WHAT TO WORK ON: The expected output is the line bearing "hexagonal Sn₄Rh₆Ac; P-6m2, #187;" followed by all remaining lines of the records, each restated word for word.

Collected data entries:
- - -

Compound; Space group; Functional; Result
hexagonal Ta₇YO₁₉; P-6c2, #188; HSE06; calculated bandgap 4.83 eV
hexagonal Sn₄Rh₆Ac; P-6m2, #187; r2SCAN; E_f -0.57 eV per atom
rhombohedral Ti₅CN₄; R-3m, #166; r2SCAN; "ρ(300 K) for 8 nm × 8 nm wire (r2SCAN, SOC-corrected where applicable) 28.2 μΩ-cm; r2SCAN Drude scattering time τ of electrons at 300 K, including any SOC correction 6.1 fs; phonon contribution to the resistivity at 77 K from Ziman's formula with the r2SCAN functional and any spin-orbit coupling (SOC) correction 1.28 μΩ-cm; unscreened free-carrier plasma energy (r2SCAN meta-GGA, any SOC correction included) 6.48 eV; temperature coefficient of the phonon-limited resistivity at 300 K (r2SCAN, with any spin-orbit correction) 0.450 % per K; ratio of worst-direction to best-direction resistivity in r2SCAN, after any SOC correction 1.06"
tetragonal UEr₄C₄; I4/m, #87; r2SCAN; "volumetric mass density 10.24 g/cm^3; decomposition energy (negative if stable) 29 meV/atom; density of states at the Fermi level 0.38 per eV per atom"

- - -

ANSWER AREA:
hexagonal Sn₄Rh₆Ac; P-6m2, #187; r2SCAN; E_f -0.57 eV per atom
rhombohedral Ti₅CN₄; R-3m, #166; r2SCAN; "ρ(300 K) for 8 nm × 8 nm wire (r2SCAN, SOC-corrected where applicable) 28.2 μΩ-cm; r2SCAN Drude scattering time τ of electrons at 300 K, including any SOC correction 6.1 fs; phonon contribution to the resistivity at 77 K from Ziman's formula with the r2SCAN functional and any spin-orbit coupling (SOC) correction 1.28 μΩ-cm; unscreened free-carrier plasma energy (r2SCAN meta-GGA, any SOC correction included) 6.48 eV; temperature coefficient of the phonon-limited resistivity at 300 K (r2SCAN, with any spin-orbit correction) 0.450 % per K; ratio of worst-direction to best-direction resistivity in r2SCAN, after any SOC correction 1.06"
tetragonal UEr₄C₄; I4/m, #87; r2SCAN; "volumetric mass density 10.24 g/cm^3; decomposition energy (negative if stable) 29 meV/atom; density of states at the Fermi level 0.38 per eV per atom"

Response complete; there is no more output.